In the entries below, find the line with "When Ta2Al3Sn in" and the line with "- Nb2CoAl3 in"; give again those lines and every line between them, exactly.

Source material below:

At the mBEEF level, K on the Ag site in rhombohedral AgBS₂ [R3c, No. 161] (1 in every 6 substituted) shows a median energy of the optical transitions of 6.595 eV.
At the HSE06 level, rhombohedral lead hafnate [R3̄c, No. 167] shows a median energy of the optical transitions of 7.992 eV.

Simulation summary

When TaAlSn in No. 74 is calculated with DFT (r2SCAN) (remark: doubtful: the cell and its end members may not have kept one structure), the E_mix (ref. TaSn2 and TaAl2, both I4/mcm) is 22.79 meV/atom.

When Ta2Al3Sn in Fmmm is calculated with DFT (LDA) (remark: doubtful: it includes the strain energy of another functional's geometry), the E_mix (ref. TaSn2 and TaAl2, both I4/mcm) is -16.48 meV/atom.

DFT results

- Nb2CoAl3 in R-3m: RPA@r²SCAN ΔH<sub>f</sub> -0.43 eV/atom
- Sr<sub>2</sub>AuP in R3m: PBEsol volume 30.5 A^3/atom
Simulation summary

A neutral As vacancy (V_As) (site 6 of 6) in Ga5Al3As6Sb2 (space group Pm) (supercell of 32 atoms) was studied in LDA (remark: doubtful), where its total spin magnetic moment of the cell equals 0.218 Bohr magnetons and its largest single-site spin moment (m_max) equals 0.046 Bohr magnetons.
The (11-20) surface of K2Pb2AsSb (space group P3m1) (4.4 Å film) was studied in HSE06, where its ionisation energy equals 2.76 eV.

DFT results

formula, space group, functional, remark, E_form [eV atom⁻¹]
tetragonal Mg3Hg3Zn2O8 (magnesium mercury zinc oxide), P4mm, LDA, doubtful: it includes the strain energy of another functional's geometry, -1.47
monoclinic CaPbSn2Te4 (calcium lead tin telluride), P2/m, PET-OMAD-S (machine-learned potential), -, -0.63
tetragonal LaRh2PtB (lanthanum rhodium platinum boride), P4/mmm, RPA@r²SCAN, doubtful: it includes the strain energy of another functional's geometry, -0.72
rhombohedral ZnSc2O (zinc scandium oxide), R3m, r2SCAN, -, -1.63
tetragonal SrPdTe (strontium palladium telluride), I41md, rSCAN, doubtful: it includes the strain energy of another functional's geometry, -1.24
orthorhombic VMoIrCu intermetallic, Pmmm, LDA, -, -0.12
Ba2PtO4, Cmmm, SevenNet-l3i5 (machine-learned potential), -, -1.67
tetragonal AgHg2InSe4 (silver mercury indium selenide), I-42m, LDA, -, -0.29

DFT results

Q: What does RPA on RPBE's orbitals, for r2SCAN's lowest face give for Heusler Ni2TiGa?
A: The surface formation energy calculated within the random-phase approximation (RPA) is 2.02 J/m^2.

Task: estimate the r²SCAN result for ZnIn2SnP4 (I-4, tetragonal).
Answer: calculated bandgap energy 1.07 eV

Q: What does the study of a defect (r2SCAN, against HSE06's band edges) give for Zn-site Ga in Zn2VN3 (Cmc2_1, orthorhombic)?
A: The formation energy of the defect with the Fermi level at mid-gap, under growth conditions that favour it is -0.25 eV.

Q: What does the study of a defect (r2SCAN, against HSE06's band edges) give for interstitial Cu in Bi2ZrO5 (Pnma, orthorhombic)?
A: The formation energy of the defect with the Fermi level at mid-gap, under growth conditions that favour it is 1.61 eV and the interstitial E_f at EF = Eg/2 (elemental chemical potential) is 1.61 eV.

End of Source material.

Response area
When Ta2Al3Sn in Fmmm is calculated with DFT (LDA) (remark: doubtful: it includes the strain energy of another functional's geometry), the E_mix (ref. TaSn2 and TaAl2, both I4/mcm) is -16.48 meV/atom.

DFT results

- Nb2CoAl3 in R-3m: RPA@r²SCAN ΔH<sub>f</sub> -0.43 eV/atom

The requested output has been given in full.